WHAT IS NEEDED: Reproduce the data below in full. Nothing should differ from the original.

◇ ◇ ◇ ◇ ◇ ◇ ◇

First-principles data

According to r²SCAN+rVV10, Rb2CaCl4 [I4/mmm, #139] has a magnetic moment of 0.0 μ_B/atom.
According to r²SCAN, Er4Zr3O12 [P-1, #2] has a crystallographic density D_x of 7.67 g/cm3 and a formation energy ΔE_cp relative to the most competing phases of -33 meV/atom.
At the r²SCAN level, Sc5Ga2Sb [I4/mcm, #140] shows a formation enthalpy of -0.7 eV per atom.
According to r²SCAN, Na4CrO4 [P-1] has a crystallographic density D_x of 2.85 g/cm3, a formation energy ΔE_cp relative to the most competing phases of -52 meV/atom and a cohesive energy of 4.04 eV per atom.
According to GGA-PBEsol, V5SiC2 [I4/mcm, #140] has a calculated E_g of 0.0 eV.
At the r²SCAN level, NiAuIn2 [P-3m1, #164] shows a mean atomic volume of 20 Å³ per atom.
At the r²SCAN+rVV10 level, the (11-20) face of Sr3Pt2 [R-3, #148] shows an E_vac − E_F of 2.6 eV.
At the a hydrogen-like model (on r²SCAN's band mass) level, a lithium interstitial (Li_i) in SnGeO4 [Cmmm, #65] (remark: a hydrogen-like estimate) shows a donor CTL below the CB minimum of 0.02 eV and a depth ΔE of the deepest defect level from the closer of E_c and E_v of 0.02 eV.
According to r²SCAN+rVV10, Pd2Sb3Te [P-3m1] has an elastic shear modulus of 20 GPa and an elastic modulus (E) of 54 GPa.
When Na2O (Fm-3m) is measured, the density is 2.395 g/cm³ and the cohesive energy is 210 kcal/mol (298 K). According to r²SCAN, Na2O [Fm-3m] has a crystallographic density D_x of 2.48 g/cm3, a formation energy ΔE_cp relative to the most competing phases of -383 meV/atom and a cohesive energy of 3.02 eV per atom.
At the r²SCAN level, interstitial H in NdPdCd [P-62m] (remark: 4f moments left out) shows a binding energy E_b of one inserted H atom of 0.32 eV, a lattice volume expansion due to a single hydrogen interstitial of 3.6 Å3 and a H-induced change in net cell magnetic moment (one atom added) of 0.00 μB.
At the r²SCAN level, Ag2HgSiSe4 [Pmn2_1, #31] shows a mean atomic volume of 26 Å³ per atom.
According to HSE06, PbB4O7 [Pmn2_1, #31] has a calculated E_g of 5.6 eV.
At the r²SCAN level, Th5As4Te [C2/m, #12] shows a bulk modulus K of 99 GPa.
At the r²SCAN level, ZrPtGe2 [P4/nmm] (elements: metals) shows an E_form of the lowest-energy stoichiometric antisite pair of 0.39 eV.
At the r²SCAN level, Sr3Ga2O6 [R-3c, #167] shows an elastic shear modulus of 53 GPa and an elastic modulus (E) of 139 GPa.
According to r²SCAN+U+rVV10, Sc2V2O7 [C2/m, #12] has a formation enthalpy of -3.1 eV per atom.
According to r²SCAN, YHf7Pd16Sn8 [Fm-3m, #225] has a formation enthalpy of -0.7 eV per atom.
According to r²SCAN, the (100) face of Pb24HfTi7O40 [P1, #1] has a surface energy per unit area of 0.4 J/m2.
At the r²SCAN+rVV10 level, the (110) face of Cd5Te4Se [Imm2, #44] shows a surface energy per unit area of 0.5 J/m2.
At the r²SCAN level, the (10-12) face of Nd5Ge3N [P6_3/mcm, #193] shows an E_vac − E_F of 2.5 eV.
According to r²SCAN+U, scaled to measurement, low-pressure Mg3BN3 has a Mn²⁺ emission energy (r2SCAN+U) of 2.26 eV.
According to r²SCAN, the (21-31) face of Zr2IrAl3 [R-3m, #166] has a surface energy per unit area of 2.1 J/m2.
At the r²SCAN level, the (101) face of β1-NiZn [P4/mmm, #123] (NSP calculation) shows a surface energy per unit area of 1.7 J/m2.
At the r²SCAN+rVV10 level, Ba4InI3 [P2/c, #13] shows a largest atomic magnetic moment of 0.11 μB, a saturation magnetic polarisation J_s of 0.01 T, an absolute value of the spin polarization at E_F of 42 % and an E(lowest non-FM order) − E(FM) of 6 meV per magnetic atom.
At the r²SCAN+rVV10 level, Rb3Na(O2)4 [I-42m, #121] shows a magnetic moment of 0.0 μ_B/atom.
At the G0W0@r²SCAN level, NaLiGa2Si4O12 [C2, #5] shows a calculated G₀W₀ gap of 8.03 eV.
According to r²SCAN, ScWSi [P-62m] has a current spin polarisation (positive for majority spin) of 19 %, a lowest intraband plasma frequency over all polarization directions of 2.37 eV, a largest plasma energy ħω_p along any direction of 2.75 eV, a resistivity scaling figure of merit ρ_0 × λ of 20.2 10⁻¹⁶ Ω m², a resistivity × electron MFP, best axis of 16.6 10⁻¹⁶ Ω m² and a resistivity scaling figure of merit ρ_0 × λ (worst axis) of 22.5 10⁻¹⁶ Ω m².
At the r²SCAN+rVV10 level, Cu5S4 [I-42m, #121] shows an elastic shear modulus of 29 GPa and an elastic modulus (E) of 80 GPa.
At the r²SCAN+rVV10 level, La4Sb2Te [I-42d, #122] shows a Wulff shape elongation of 1, an equilibrium crystal shape (ECS) flatness of 1.03, a surface energy weighted by Wulff facet area fractions of 1.00 J/m2, a 5 nm particle formation energy of -1.173 eV per atom and a sphericity Ψ of the equilibrium particle shape of 0.98.
At the r²SCAN level, the (101) face of Ca3HfSi2O9 [P2_1/c, #14] shows a surface energy per unit area of 1.2 J/m2.
According to a search for surface states (r²SCAN), chalcopyrite MgSiAs2 [I-42d, #122] (remark: may differ on a face or cut of like energy) has a calculated in-gap extent of unoccupied surface states below the bulk CBM of 0.44 eV, a calculated intrusion of filled surface bands into the bulk gap of 0.00 eV and a calculated total extent of surface states into the band gap of 0.44 eV.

◇ ◇ ◇ ◇ ◇ ◇ ◇

REPLY:
First-principles data

According to r²SCAN+rVV10, Rb2CaCl4 [I4/mmm, #139] has a magnetic moment of 0.0 μ_B/atom.
According to r²SCAN, Er4Zr3O12 [P-1, #2] has a crystallographic density D_x of 7.67 g/cm3 and a formation energy ΔE_cp relative to the most competing phases of -33 meV/atom.
At the r²SCAN level, Sc5Ga2Sb [I4/mcm, #140] shows a formation enthalpy of -0.7 eV per atom.
According to r²SCAN, Na4CrO4 [P-1] has a crystallographic density D_x of 2.85 g/cm3, a formation energy ΔE_cp relative to the most competing phases of -52 meV/atom and a cohesive energy of 4.04 eV per atom.
According to GGA-PBEsol, V5SiC2 [I4/mcm, #140] has a calculated E_g of 0.0 eV.
At the r²SCAN level, NiAuIn2 [P-3m1, #164] shows a mean atomic volume of 20 Å³ per atom.
At the r²SCAN+rVV10 level, the (11-20) face of Sr3Pt2 [R-3, #148] shows an E_vac − E_F of 2.6 eV.
At the a hydrogen-like model (on r²SCAN's band mass) level, a lithium interstitial (Li_i) in SnGeO4 [Cmmm, #65] (remark: a hydrogen-like estimate) shows a donor CTL below the CB minimum of 0.02 eV and a depth ΔE of the deepest defect level from the closer of E_c and E_v of 0.02 eV.
According to r²SCAN+rVV10, Pd2Sb3Te [P-3m1] has an elastic shear modulus of 20 GPa and an elastic modulus (E) of 54 GPa.
When Na2O (Fm-3m) is measured, the density is 2.395 g/cm³ and the cohesive energy is 210 kcal/mol (298 K). According to r²SCAN, Na2O [Fm-3m] has a crystallographic density D_x of 2.48 g/cm3, a formation energy ΔE_cp relative to the most competing phases of -383 meV/atom and a cohesive energy of 3.02 eV per atom.
At the r²SCAN level, interstitial H in NdPdCd [P-62m] (remark: 4f moments left out) shows a binding energy E_b of one inserted H atom of 0.32 eV, a lattice volume expansion due to a single hydrogen interstitial of 3.6 Å3 and a H-induced change in net cell magnetic moment (one atom added) of 0.00 μB.
At the r²SCAN level, Ag2HgSiSe4 [Pmn2_1, #31] shows a mean atomic volume of 26 Å³ per atom.
According to HSE06, PbB4O7 [Pmn2_1, #31] has a calculated E_g of 5.6 eV.
At the r²SCAN level, Th5As4Te [C2/m, #12] shows a bulk modulus K of 99 GPa.
At the r²SCAN level, ZrPtGe2 [P4/nmm] (elements: metals) shows an E_form of the lowest-energy stoichiometric antisite pair of 0.39 eV.
At the r²SCAN level, Sr3Ga2O6 [R-3c, #167] shows an elastic shear modulus of 53 GPa and an elastic modulus (E) of 139 GPa.
According to r²SCAN+U+rVV10, Sc2V2O7 [C2/m, #12] has a formation enthalpy of -3.1 eV per atom.
According to r²SCAN, YHf7Pd16Sn8 [Fm-3m, #225] has a formation enthalpy of -0.7 eV per atom.
According to r²SCAN, the (100) face of Pb24HfTi7O40 [P1, #1] has a surface energy per unit area of 0.4 J/m2.
At the r²SCAN+rVV10 level, the (110) face of Cd5Te4Se [Imm2, #44] shows a surface energy per unit area of 0.5 J/m2.
At the r²SCAN level, the (10-12) face of Nd5Ge3N [P6_3/mcm, #193] shows an E_vac − E_F of 2.5 eV.
According to r²SCAN+U, scaled to measurement, low-pressure Mg3BN3 has a Mn²⁺ emission energy (r2SCAN+U) of 2.26 eV.
According to r²SCAN, the (21-31) face of Zr2IrAl3 [R-3m, #166] has a surface energy per unit area of 2.1 J/m2.
At the r²SCAN level, the (101) face of β1-NiZn [P4/mmm, #123] (NSP calculation) shows a surface energy per unit area of 1.7 J/m2.
At the r²SCAN+rVV10 level, Ba4InI3 [P2/c, #13] shows a largest atomic magnetic moment of 0.11 μB, a saturation magnetic polarisation J_s of 0.01 T, an absolute value of the spin polarization at E_F of 42 % and an E(lowest non-FM order) − E(FM) of 6 meV per magnetic atom.
At the r²SCAN+rVV10 level, Rb3Na(O2)4 [I-42m, #121] shows a magnetic moment of 0.0 μ_B/atom.
At the G0W0@r²SCAN level, NaLiGa2Si4O12 [C2, #5] shows a calculated G₀W₀ gap of 8.03 eV.
According to r²SCAN, ScWSi [P-62m] has a current spin polarisation (positive for majority spin) of 19 %, a lowest intraband plasma frequency over all polarization directions of 2.37 eV, a largest plasma energy ħω_p along any direction of 2.75 eV, a resistivity scaling figure of merit ρ_0 × λ of 20.2 10⁻¹⁶ Ω m², a resistivity × electron MFP, best axis of 16.6 10⁻¹⁶ Ω m² and a resistivity scaling figure of merit ρ_0 × λ (worst axis) of 22.5 10⁻¹⁶ Ω m².
At the r²SCAN+rVV10 level, Cu5S4 [I-42m, #121] shows an elastic shear modulus of 29 GPa and an elastic modulus (E) of 80 GPa.
At the r²SCAN+rVV10 level, La4Sb2Te [I-42d, #122] shows a Wulff shape elongation of 1, an equilibrium crystal shape (ECS) flatness of 1.03, a surface energy weighted by Wulff facet area fractions of 1.00 J/m2, a 5 nm particle formation energy of -1.173 eV per atom and a sphericity Ψ of the equilibrium particle shape of 0.98.
At the r²SCAN level, the (101) face of Ca3HfSi2O9 [P2_1/c, #14] shows a surface energy per unit area of 1.2 J/m2.
According to a search for surface states (r²SCAN), chalcopyrite MgSiAs2 [I-42d, #122] (remark: may differ on a face or cut of like energy) has a calculated in-gap extent of unoccupied surface states below the bulk CBM of 0.44 eV, a calculated intrusion of filled surface bands into the bulk gap of 0.00 eV and a calculated total extent of surface states into the band gap of 0.44 eV.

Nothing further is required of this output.